• **Work request**: Return every line from the one with "LiBiO3 in R-3" through the one with "equals 262 GPa.", inclusive, exactly as it appears below.

• **Available records**:
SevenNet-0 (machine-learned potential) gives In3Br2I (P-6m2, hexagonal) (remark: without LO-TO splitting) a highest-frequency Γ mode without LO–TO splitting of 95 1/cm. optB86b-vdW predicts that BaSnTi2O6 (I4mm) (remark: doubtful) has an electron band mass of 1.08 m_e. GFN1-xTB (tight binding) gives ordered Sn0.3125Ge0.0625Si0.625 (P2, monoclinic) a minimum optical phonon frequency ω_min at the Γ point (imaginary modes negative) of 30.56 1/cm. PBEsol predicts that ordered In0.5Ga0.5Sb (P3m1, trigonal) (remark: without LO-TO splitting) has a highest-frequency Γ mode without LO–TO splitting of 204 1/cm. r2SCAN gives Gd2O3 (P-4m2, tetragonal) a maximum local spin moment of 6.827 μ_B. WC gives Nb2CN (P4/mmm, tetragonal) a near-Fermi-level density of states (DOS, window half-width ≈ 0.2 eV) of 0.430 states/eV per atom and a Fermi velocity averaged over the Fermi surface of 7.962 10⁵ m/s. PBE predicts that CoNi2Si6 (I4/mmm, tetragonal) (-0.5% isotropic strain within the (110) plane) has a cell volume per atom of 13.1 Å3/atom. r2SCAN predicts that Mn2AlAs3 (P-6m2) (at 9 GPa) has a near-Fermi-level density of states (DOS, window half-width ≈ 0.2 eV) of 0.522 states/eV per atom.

* * *

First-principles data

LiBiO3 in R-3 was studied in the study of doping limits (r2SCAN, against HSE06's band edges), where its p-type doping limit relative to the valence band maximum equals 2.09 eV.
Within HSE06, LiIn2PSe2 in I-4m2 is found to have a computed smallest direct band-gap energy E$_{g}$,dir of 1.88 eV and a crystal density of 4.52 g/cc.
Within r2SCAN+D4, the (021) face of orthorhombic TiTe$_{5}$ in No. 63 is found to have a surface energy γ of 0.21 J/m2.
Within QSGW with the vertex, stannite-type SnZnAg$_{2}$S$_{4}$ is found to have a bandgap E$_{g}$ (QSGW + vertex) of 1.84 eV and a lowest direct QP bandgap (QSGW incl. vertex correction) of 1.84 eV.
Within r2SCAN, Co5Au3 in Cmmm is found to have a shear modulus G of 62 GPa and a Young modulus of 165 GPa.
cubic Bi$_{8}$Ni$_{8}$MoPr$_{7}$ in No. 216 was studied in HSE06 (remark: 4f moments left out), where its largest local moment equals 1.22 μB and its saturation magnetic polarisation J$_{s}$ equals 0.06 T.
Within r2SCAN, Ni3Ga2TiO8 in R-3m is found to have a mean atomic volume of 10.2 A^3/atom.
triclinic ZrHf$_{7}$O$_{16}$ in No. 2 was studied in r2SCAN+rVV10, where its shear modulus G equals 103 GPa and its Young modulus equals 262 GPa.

• **Reply**:
LiBiO3 in R-3 was studied in the study of doping limits (r2SCAN, against HSE06's band edges), where its p-type doping limit relative to the valence band maximum equals 2.09 eV.
Within HSE06, LiIn2PSe2 in I-4m2 is found to have a computed smallest direct band-gap energy E$_{g}$,dir of 1.88 eV and a crystal density of 4.52 g/cc.
Within r2SCAN+D4, the (021) face of orthorhombic TiTe$_{5}$ in No. 63 is found to have a surface energy γ of 0.21 J/m2.
Within QSGW with the vertex, stannite-type SnZnAg$_{2}$S$_{4}$ is found to have a bandgap E$_{g}$ (QSGW + vertex) of 1.84 eV and a lowest direct QP bandgap (QSGW incl. vertex correction) of 1.84 eV.
Within r2SCAN, Co5Au3 in Cmmm is found to have a shear modulus G of 62 GPa and a Young modulus of 165 GPa.
cubic Bi$_{8}$Ni$_{8}$MoPr$_{7}$ in No. 216 was studied in HSE06 (remark: 4f moments left out), where its largest local moment equals 1.22 μB and its saturation magnetic polarisation J$_{s}$ equals 0.06 T.
Within r2SCAN, Ni3Ga2TiO8 in R-3m is found to have a mean atomic volume of 10.2 A^3/atom.
triclinic ZrHf$_{7}$O$_{16}$ in No. 2 was studied in r2SCAN+rVV10, where its shear modulus G equals 103 GPa and its Young modulus equals 262 GPa.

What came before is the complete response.